EXERCISE INSTRUCTIONS: Every line below should be set down exactly as it appears.

DATA TO EXAMINE:
--------
Calculated properties

Within RPBE//r²SCAN+rVV10, the etch step *RuOCl2 + *Cl → RuOCl3(g) (the Ru is an adatom, and takes Cl from the terrace) on Ru(0001) with 6.0 Cl per nm² on its terrace (1.01 nm² cell) (remark: not checked against measurements) is found to have a reaction energy (to the adsorbed products, before desorption) of 0.13 eV and a reaction energy (to the adsorbed product in its lowest form found) of -0.05 eV.
Within optB88-vdW//r²SCAN+rVV10, the reaction InMe3 → InMe2* + Me* (InMe3 = trimethylindium) at a full inhibitor layer of (dimethylamino)trimethylsilane (bound by SiMe3(NMe2) → SiC5H14N* + ½ H2; 2.0 per nm²), less one molecule per cell, on bare Mo(110) (1.54 nm² cell) (remark: not checked against measurements; other bonds change too) is found to have a reaction energy (from the separated reactants to the adsorbed products) of -3.63 eV.
Within rev-vdW-DF2//r²SCAN+rVV10, the reaction O-H* + Ru(tmm)(CO)3 → O-Ru(CO)3(tmm·H)* (Ru(tmm)(CO)3 = tricarbonyl(trimethylenemethane)ruthenium) at a full inhibitor layer of butanoic acid (bound by nPrCOOH + OH* → C4H7O2* + H2O; 3.4 per nm²) on a-SiO2 (4.1 OH/nm²) (lateral cell area: 1.45 nm²) (remark: not checked against measurements; one patch of a glass that a learned potential made; the slab has a lower form) is found to have a reaction energy (from the separated reactants to the adsorbed products) of 0.97 eV.
CH2CH* + O* → CH2C* + OH* on Ir(111) was studied in r²SCAN+rVV10//rev-vdW-DF2 (remark: not checked against measurements), where its reaction energy (each species adsorbed separately) equals -0.31 eV.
--------
FINAL ANSWER:
Calculated properties

Within RPBE//r²SCAN+rVV10, the etch step *RuOCl2 + *Cl → RuOCl3(g) (the Ru is an adatom, and takes Cl from the terrace) on Ru(0001) with 6.0 Cl per nm² on its terrace (1.01 nm² cell) (remark: not checked against measurements) is found to have a reaction energy (to the adsorbed products, before desorption) of 0.13 eV and a reaction energy (to the adsorbed product in its lowest form found) of -0.05 eV.
Within optB88-vdW//r²SCAN+rVV10, the reaction InMe3 → InMe2* + Me* (InMe3 = trimethylindium) at a full inhibitor layer of (dimethylamino)trimethylsilane (bound by SiMe3(NMe2) → SiC5H14N* + ½ H2; 2.0 per nm²), less one molecule per cell, on bare Mo(110) (1.54 nm² cell) (remark: not checked against measurements; other bonds change too) is found to have a reaction energy (from the separated reactants to the adsorbed products) of -3.63 eV.
Within rev-vdW-DF2//r²SCAN+rVV10, the reaction O-H* + Ru(tmm)(CO)3 → O-Ru(CO)3(tmm·H)* (Ru(tmm)(CO)3 = tricarbonyl(trimethylenemethane)ruthenium) at a full inhibitor layer of butanoic acid (bound by nPrCOOH + OH* → C4H7O2* + H2O; 3.4 per nm²) on a-SiO2 (4.1 OH/nm²) (lateral cell area: 1.45 nm²) (remark: not checked against measurements; one patch of a glass that a learned potential made; the slab has a lower form) is found to have a reaction energy (from the separated reactants to the adsorbed products) of 0.97 eV.
CH2CH* + O* → CH2C* + OH* on Ir(111) was studied in r²SCAN+rVV10//rev-vdW-DF2 (remark: not checked against measurements), where its reaction energy (each species adsorbed separately) equals -0.31 eV.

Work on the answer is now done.